◆ Problem details ◆
Copy the data exactly.

Input data: Begin

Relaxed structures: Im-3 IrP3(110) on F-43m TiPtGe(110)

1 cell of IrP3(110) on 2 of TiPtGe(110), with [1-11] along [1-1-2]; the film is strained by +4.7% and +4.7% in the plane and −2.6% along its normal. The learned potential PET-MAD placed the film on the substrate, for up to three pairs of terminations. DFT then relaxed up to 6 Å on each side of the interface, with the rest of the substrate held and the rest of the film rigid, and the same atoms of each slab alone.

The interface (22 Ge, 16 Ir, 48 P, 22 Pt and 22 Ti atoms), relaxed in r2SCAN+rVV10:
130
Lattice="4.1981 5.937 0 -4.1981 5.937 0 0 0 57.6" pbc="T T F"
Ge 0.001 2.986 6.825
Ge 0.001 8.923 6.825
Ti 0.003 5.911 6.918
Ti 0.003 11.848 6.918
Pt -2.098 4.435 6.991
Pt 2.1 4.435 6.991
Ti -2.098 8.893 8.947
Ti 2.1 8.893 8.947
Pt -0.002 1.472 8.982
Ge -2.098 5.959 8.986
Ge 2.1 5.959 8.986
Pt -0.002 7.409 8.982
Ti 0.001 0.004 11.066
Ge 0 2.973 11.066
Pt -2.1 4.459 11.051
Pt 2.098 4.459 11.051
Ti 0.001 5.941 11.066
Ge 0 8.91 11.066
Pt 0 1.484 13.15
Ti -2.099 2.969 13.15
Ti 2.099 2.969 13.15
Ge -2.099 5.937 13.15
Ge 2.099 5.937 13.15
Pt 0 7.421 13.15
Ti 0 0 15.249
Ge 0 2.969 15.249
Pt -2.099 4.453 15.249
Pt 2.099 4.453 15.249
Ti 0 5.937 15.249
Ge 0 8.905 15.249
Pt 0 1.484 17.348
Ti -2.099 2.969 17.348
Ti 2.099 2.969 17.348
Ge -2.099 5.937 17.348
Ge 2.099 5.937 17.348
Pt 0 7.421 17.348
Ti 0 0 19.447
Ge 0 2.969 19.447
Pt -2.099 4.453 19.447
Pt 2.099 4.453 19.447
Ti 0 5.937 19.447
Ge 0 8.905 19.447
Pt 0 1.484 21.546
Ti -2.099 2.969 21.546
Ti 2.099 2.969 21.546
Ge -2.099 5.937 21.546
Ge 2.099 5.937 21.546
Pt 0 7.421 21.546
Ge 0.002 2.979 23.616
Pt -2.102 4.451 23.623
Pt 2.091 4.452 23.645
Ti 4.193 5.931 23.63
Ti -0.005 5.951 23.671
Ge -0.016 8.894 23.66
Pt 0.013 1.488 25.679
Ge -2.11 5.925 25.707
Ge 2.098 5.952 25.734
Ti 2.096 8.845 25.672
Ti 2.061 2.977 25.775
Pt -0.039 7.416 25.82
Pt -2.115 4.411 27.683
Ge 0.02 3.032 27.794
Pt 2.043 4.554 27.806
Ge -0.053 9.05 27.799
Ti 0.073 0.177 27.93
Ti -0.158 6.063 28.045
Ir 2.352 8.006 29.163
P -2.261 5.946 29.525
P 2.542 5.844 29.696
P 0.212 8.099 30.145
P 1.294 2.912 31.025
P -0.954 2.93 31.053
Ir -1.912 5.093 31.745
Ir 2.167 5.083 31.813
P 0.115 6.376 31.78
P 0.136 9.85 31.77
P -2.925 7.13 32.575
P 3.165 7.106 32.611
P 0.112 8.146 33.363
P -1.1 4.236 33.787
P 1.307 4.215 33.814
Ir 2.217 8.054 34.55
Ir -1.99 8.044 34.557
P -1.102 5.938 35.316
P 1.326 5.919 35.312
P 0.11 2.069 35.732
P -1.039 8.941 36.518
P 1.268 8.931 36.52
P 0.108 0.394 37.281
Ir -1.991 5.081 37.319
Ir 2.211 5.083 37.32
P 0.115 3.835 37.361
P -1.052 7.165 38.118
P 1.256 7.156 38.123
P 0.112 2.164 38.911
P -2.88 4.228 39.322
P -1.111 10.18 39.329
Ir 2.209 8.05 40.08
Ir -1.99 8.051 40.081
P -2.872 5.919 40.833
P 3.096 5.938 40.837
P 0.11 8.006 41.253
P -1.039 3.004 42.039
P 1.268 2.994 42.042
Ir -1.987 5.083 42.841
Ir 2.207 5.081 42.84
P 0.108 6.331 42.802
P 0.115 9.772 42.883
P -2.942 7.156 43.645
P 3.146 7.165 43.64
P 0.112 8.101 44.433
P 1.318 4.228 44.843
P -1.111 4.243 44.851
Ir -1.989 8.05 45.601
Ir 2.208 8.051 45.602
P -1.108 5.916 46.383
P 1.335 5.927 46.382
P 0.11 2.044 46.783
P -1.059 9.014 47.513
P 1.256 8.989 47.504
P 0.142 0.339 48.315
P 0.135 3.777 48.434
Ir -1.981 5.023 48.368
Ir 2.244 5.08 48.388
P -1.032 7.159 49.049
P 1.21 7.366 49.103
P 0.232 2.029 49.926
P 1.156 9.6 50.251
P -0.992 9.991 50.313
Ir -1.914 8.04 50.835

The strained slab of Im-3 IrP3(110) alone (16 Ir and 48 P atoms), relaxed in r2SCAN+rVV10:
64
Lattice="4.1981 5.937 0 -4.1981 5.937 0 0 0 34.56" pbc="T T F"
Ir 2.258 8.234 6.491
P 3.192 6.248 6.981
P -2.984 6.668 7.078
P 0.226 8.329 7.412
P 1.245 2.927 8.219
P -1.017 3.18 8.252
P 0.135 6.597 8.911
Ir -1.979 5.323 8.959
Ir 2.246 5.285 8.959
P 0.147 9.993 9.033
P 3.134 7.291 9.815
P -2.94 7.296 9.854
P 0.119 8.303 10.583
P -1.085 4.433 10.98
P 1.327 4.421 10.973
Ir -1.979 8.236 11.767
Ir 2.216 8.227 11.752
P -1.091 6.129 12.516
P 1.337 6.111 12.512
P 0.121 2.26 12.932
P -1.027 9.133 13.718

Input data: End

◆ Task answer ◆
Relaxed structures: Im-3 IrP3(110) on F-43m TiPtGe(110)

1 cell of IrP3(110) on 2 of TiPtGe(110), with [1-11] along [1-1-2]; the film is strained by +4.7% and +4.7% in the plane and −2.6% along its normal. The learned potential PET-MAD placed the film on the substrate, for up to three pairs of terminations. DFT then relaxed up to 6 Å on each side of the interface, with the rest of the substrate held and the rest of the film rigid, and the same atoms of each slab alone.

The interface (22 Ge, 16 Ir, 48 P, 22 Pt and 22 Ti atoms), relaxed in r2SCAN+rVV10:
130
Lattice="4.1981 5.937 0 -4.1981 5.937 0 0 0 57.6" pbc="T T F"
Ge 0.001 2.986 6.825
Ge 0.001 8.923 6.825
Ti 0.003 5.911 6.918
Ti 0.003 11.848 6.918
Pt -2.098 4.435 6.991
Pt 2.1 4.435 6.991
Ti -2.098 8.893 8.947
Ti 2.1 8.893 8.947
Pt -0.002 1.472 8.982
Ge -2.098 5.959 8.986
Ge 2.1 5.959 8.986
Pt -0.002 7.409 8.982
Ti 0.001 0.004 11.066
Ge 0 2.973 11.066
Pt -2.1 4.459 11.051
Pt 2.098 4.459 11.051
Ti 0.001 5.941 11.066
Ge 0 8.91 11.066
Pt 0 1.484 13.15
Ti -2.099 2.969 13.15
Ti 2.099 2.969 13.15
Ge -2.099 5.937 13.15
Ge 2.099 5.937 13.15
Pt 0 7.421 13.15
Ti 0 0 15.249
Ge 0 2.969 15.249
Pt -2.099 4.453 15.249
Pt 2.099 4.453 15.249
Ti 0 5.937 15.249
Ge 0 8.905 15.249
Pt 0 1.484 17.348
Ti -2.099 2.969 17.348
Ti 2.099 2.969 17.348
Ge -2.099 5.937 17.348
Ge 2.099 5.937 17.348
Pt 0 7.421 17.348
Ti 0 0 19.447
Ge 0 2.969 19.447
Pt -2.099 4.453 19.447
Pt 2.099 4.453 19.447
Ti 0 5.937 19.447
Ge 0 8.905 19.447
Pt 0 1.484 21.546
Ti -2.099 2.969 21.546
Ti 2.099 2.969 21.546
Ge -2.099 5.937 21.546
Ge 2.099 5.937 21.546
Pt 0 7.421 21.546
Ge 0.002 2.979 23.616
Pt -2.102 4.451 23.623
Pt 2.091 4.452 23.645
Ti 4.193 5.931 23.63
Ti -0.005 5.951 23.671
Ge -0.016 8.894 23.66
Pt 0.013 1.488 25.679
Ge -2.11 5.925 25.707
Ge 2.098 5.952 25.734
Ti 2.096 8.845 25.672
Ti 2.061 2.977 25.775
Pt -0.039 7.416 25.82
Pt -2.115 4.411 27.683
Ge 0.02 3.032 27.794
Pt 2.043 4.554 27.806
Ge -0.053 9.05 27.799
Ti 0.073 0.177 27.93
Ti -0.158 6.063 28.045
Ir 2.352 8.006 29.163
P -2.261 5.946 29.525
P 2.542 5.844 29.696
P 0.212 8.099 30.145
P 1.294 2.912 31.025
P -0.954 2.93 31.053
Ir -1.912 5.093 31.745
Ir 2.167 5.083 31.813
P 0.115 6.376 31.78
P 0.136 9.85 31.77
P -2.925 7.13 32.575
P 3.165 7.106 32.611
P 0.112 8.146 33.363
P -1.1 4.236 33.787
P 1.307 4.215 33.814
Ir 2.217 8.054 34.55
Ir -1.99 8.044 34.557
P -1.102 5.938 35.316
P 1.326 5.919 35.312
P 0.11 2.069 35.732
P -1.039 8.941 36.518
P 1.268 8.931 36.52
P 0.108 0.394 37.281
Ir -1.991 5.081 37.319
Ir 2.211 5.083 37.32
P 0.115 3.835 37.361
P -1.052 7.165 38.118
P 1.256 7.156 38.123
P 0.112 2.164 38.911
P -2.88 4.228 39.322
P -1.111 10.18 39.329
Ir 2.209 8.05 40.08
Ir -1.99 8.051 40.081
P -2.872 5.919 40.833
P 3.096 5.938 40.837
P 0.11 8.006 41.253
P -1.039 3.004 42.039
P 1.268 2.994 42.042
Ir -1.987 5.083 42.841
Ir 2.207 5.081 42.84
P 0.108 6.331 42.802
P 0.115 9.772 42.883
P -2.942 7.156 43.645
P 3.146 7.165 43.64
P 0.112 8.101 44.433
P 1.318 4.228 44.843
P -1.111 4.243 44.851
Ir -1.989 8.05 45.601
Ir 2.208 8.051 45.602
P -1.108 5.916 46.383
P 1.335 5.927 46.382
P 0.11 2.044 46.783
P -1.059 9.014 47.513
P 1.256 8.989 47.504
P 0.142 0.339 48.315
P 0.135 3.777 48.434
Ir -1.981 5.023 48.368
Ir 2.244 5.08 48.388
P -1.032 7.159 49.049
P 1.21 7.366 49.103
P 0.232 2.029 49.926
P 1.156 9.6 50.251
P -0.992 9.991 50.313
Ir -1.914 8.04 50.835

The strained slab of Im-3 IrP3(110) alone (16 Ir and 48 P atoms), relaxed in r2SCAN+rVV10:
64
Lattice="4.1981 5.937 0 -4.1981 5.937 0 0 0 34.56" pbc="T T F"
Ir 2.258 8.234 6.491
P 3.192 6.248 6.981
P -2.984 6.668 7.078
P 0.226 8.329 7.412
P 1.245 2.927 8.219
P -1.017 3.18 8.252
P 0.135 6.597 8.911
Ir -1.979 5.323 8.959
Ir 2.246 5.285 8.959
P 0.147 9.993 9.033
P 3.134 7.291 9.815
P -2.94 7.296 9.854
P 0.119 8.303 10.583
P -1.085 4.433 10.98
P 1.327 4.421 10.973
Ir -1.979 8.236 11.767
Ir 2.216 8.227 11.752
P -1.091 6.129 12.516
P 1.337 6.111 12.512
P 0.121 2.26 12.932
P -1.027 9.133 13.718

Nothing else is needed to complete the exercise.